WHAT THE TASK ASKS:
Find every line below with the word "wetting" in it, and copy each one.
____ DATASET EXCERPTS
DFT results

| formula | system | functional | remark | result |
|---|---|---|---|---|
| rhombohedral MoS2(0001)/tetragonal GeO2(110) | - | r²SCAN+rVV10 with HSE06 band edges | - | VBO (MoS2 − GeO2) 3.42 eV; CBO (MoS2 − GeO2) 1.08 eV |
| tetragonal TiAl(101)/cubic CdO(100) | - | r²SCAN+rVV10 | this method failed a lab check: work of separation | ideal work of separation (W_sep) 3.20 J/m² |
| amorphous Zr0.9Hf0.1O2 deposited on GaN | - | r²SCAN with hybrid band edges | a learned potential made the glass; this method failed a lab check: barrier for electrons | conduction band offset (Zr0.9Hf0.1O2 relative to GaN) 1.367 eV |
| cubic AlP(110)/tetragonal AlGaAs2(112) [zincblende (110)], lattice match 2 | - | hybrid DFT (HSE06) | not checked against measurements | VBO (AlP − AlGaAs2) -0.94 eV; CBO (AlP − AlGaAs2) -0.45 eV |
| In0.4375Al0.5625As0.875P0.125/In0.625Al0.375As0.875P0.125 heterojunction on a (001) InP substrate | - | HSE06 + SOC | - | CBO (In0.625Al0.375As0.875P0.125 − In0.4375Al0.5625As0.875P0.125) -0.260 eV; VBO (In0.4375Al0.5625As0.875P0.125 − In0.625Al0.375As0.875P0.125) -0.076 eV; calculated band gap of In0.4375Al0.5625As0.875P0.125 1.596 eV; calculated band gap of In0.625Al0.375As0.875P0.125 1.259 eV |
| amorphous Nb0.7Ga0.3O2.2 on GaN | - | dielectric-dependent PBE0 | a learned potential made the glass | calculated band-gap energy of the gate insulator 5.668 eV |
| tetragonal HfO2(101)/trigonal Ge2Sb2Te5(0001) | - | r²SCAN+rVV10 | - | ideal work of separation (W_sep) 0.41 J/m²; shortest nearest-neighbor distance across the interface 2.92 angstrom; interfacial dipole shift 0.23 eV |
| amorphous Ti0.9Al0.1O1.95 deposited on 4H-SiC | - | r²SCAN with hybrid band edges | a learned potential made the glass | valence band offset (barrier for holes) 1.983 eV |
| F-43m AlAs(100) on I-4 ZnAl2Se4(100) | - | r²SCAN+rVV10 with HSE06 band edges | - | VBO (AlAs − ZnAl2Se4) 0.68 eV; CBO (AlAs − ZnAl2Se4) -0.57 eV |
| monoclinic CoGe(100)/trigonal SrSb2O6(10-11) | - | r²SCAN+rVV10 | this method failed a lab check: work of separation | ideal work of separation (W_sep) 1.51 J/m² |
| amorphous Zr0.7La0.3O1.85 on InAlAs2 | - | dielectric-dependent PBE0 | a learned potential made the glass; this method failed its lab check | calculated band-gap energy of the gate insulator 5.728 eV |
| Sb(0001)/MoSSe monolayer (S side down) | - | r²SCAN+rVV10 with HSE06 band edges | this method failed a lab check: a barrier's change between two contacts, against spectra | n-type SBH 0.166 eV; p-type SBH 1.781 eV |
| hexagonal MoP(10-11) contact on tetragonal Ba3TiS5(001) | - | r²SCAN+rVV10 with HSE06 band edges | this method failed a lab check: a barrier's change between two metals on one substrate | n-type SBH 0.57 eV; p-type SBH 1.64 eV |
| crystalline Hf3WC4/amorphous HfO2, with 2 interfacial O atoms per nm² | - | DFT (r2SCAN) | a learned potential made the glass; this method failed its lab check | effective work function (EWF) 4.741 eV |
| amorphous AlSmO3 deposited on GaN | - | r²SCAN with hybrid band edges | a learned potential made the glass; this method failed a lab check: barrier for electrons; 4f levels left out | conduction band offset (AlSmO3 relative to GaN) 1.905 eV |
| Zn3Cd/amorphous ZrO2 | - | DFT (r2SCAN) | a learned potential made the glass; this method failed a lab check: effective work function on HfO₂ | effective work function (EWF) 3.858 eV |
| Hf5Si3 on top of 4H-SiC(0001) | - | r²SCAN with HSE06 band edges | this method failed its lab check | n-type SBH 0.95 eV; p-type SBH 2.18 eV |
| BaZr0.25Sn0.75O3/PbHf0.75Sn0.25O3 heterojunction on a (001) BaZr0.25Sn0.75O3 substrate | - | a dielectric-dependent hybrid + SOC | - | VBO (BaZr0.25Sn0.75O3 − PbHf0.75Sn0.25O3) -1.172 eV; calculated band gap of BaZr0.25Sn0.75O3 4.646 eV; calculated band gap of PbHf0.75Sn0.25O3 3.145 eV |
| crystalline RuW/amorphous Al2O3, with 4.5 interfacial O atoms per nm² | - | r²SCAN with HSE06 band edges | a learned potential made the glass; doubtful | p-type SBH 3.674 eV |
| TiN(001) on top of rock salt-structured TaN(001) | - | r²SCAN+rVV10 | - | equilibrium wetting angle θ_eq 98 degrees; equilibrium interfacial distance d_0 2.18 angstrom |
| substitutional N on the Si site at the C49-TiSi2(131)/Si(111) interface | 1.3 × 10¹⁴ atoms per square centimeter | hybrid DFT (HSE06) | another sort of site lies lower; a nearly equal site gives another shift; the reference site may not be converged; this method puts another site lower; an idealized interface; the same calculation in r2SCAN failed its lab check | energy change on moving the impurity from bulk silicon to the interface -1.56 eV; segregation energy from bulk C49-TiSi2 -1.50 eV; transfer energy of the impurity from bulk Si to bulk C49-TiSi2 -0.06 eV |
| amorphous Y0.8Zr0.2O1.6 deposited on GaN | - | dielectric-dependent PBE0 | a learned potential made the glass | calculated band-gap energy of the gate insulator 5.606 eV |
| TaPt2 on ZnO(0001) | - | DFT (r2SCAN) | - | interface energy per unit area 0.13 J/m² |
| tetragonal MgF2(110)/cubic RuTe2(110) | - | r²SCAN+rVV10 | - | ideal work of separation (W_sep) 0.38 J/m²; shortest nearest-neighbor distance across the interface 2.59 angstrom; interfacial dipole shift -0.03 eV |
| hexagonal InGaO3(11-20)/cubic ZnSe(110) | - | r²SCAN+rVV10 | - | ideal work of separation (W_sep) 0.82 J/m²; shortest nearest-neighbor distance across the interface 1.94 angstrom; interfacial dipole shift -1.07 eV |
| P4132 Nb3Al2C(110) on P21/m ZrS3(001) | - | r²SCAN+rVV10 | this method failed a lab check: work of separation | ideal work of separation (W_sep) 2.31 J/m² |
| Al0.8125Ga0.1875As0.25Sb0.75/GaSb heterojunction on a (110) GaSb substrate | - | HSE06 + SOC | - | CBO (GaSb − Al0.8125Ga0.1875As0.25Sb0.75) -0.358 eV; VBO (Al0.8125Ga0.1875As0.25Sb0.75 − GaSb) -0.459 eV; calculated band gap of Al0.8125Ga0.1875As0.25Sb0.75 1.411 eV; calculated band gap of GaSb 0.593 eV |
| cubic AlP(110)/cubic CdTe(110) | - | r²SCAN+rVV10 with HSE06 band edges | - | VBO (AlP − CdTe) -0.10 eV; CBO (AlP − CdTe) 0.87 eV |
| Ni(111) on top of Si2N2O(010) | - | r²SCAN+rVV10 | this method failed its lab check | separation work 2.42 J/m²; W_ad (capped at 2γ_metal) 2.42 J/m²; equilibrium wetting angle θ_eq 91 degrees |
| orthorhombic YScO3(001)/orthorhombic Sr2Nb2O7(010) | - | r²SCAN+rVV10 | - | ideal work of separation (W_sep) 1.36 J/m²; shortest nearest-neighbor distance across the interface 2.36 angstrom; interfacial dipole shift 0.95 eV |
| MgRh on top of Ge(100) | - | r²SCAN with HSE06 band edges | this method failed its lab check | n-type SBH 0.56 eV; p-type SBH 0.10 eV |
| cubic Sc2O3(110)/cubic RuSi(110) | - | r²SCAN+rVV10 with HSE06 band edges | - | VBO (Sc2O3 − RuSi) -4.00 eV; CBO (Sc2O3 − RuSi) 0.99 eV |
________
ANSWER FOR THE TASK:
| TiN(001) on top of rock salt-structured TaN(001) | - | r²SCAN+rVV10 | - | equilibrium wetting angle θ_eq 98 degrees; equilibrium interfacial distance d_0 2.18 angstrom |
| Ni(111) on top of Si2N2O(010) | - | r²SCAN+rVV10 | this method failed its lab check | separation work 2.42 J/m²; W_ad (capped at 2γ_metal) 2.42 J/m²; equilibrium wetting angle θ_eq 91 degrees |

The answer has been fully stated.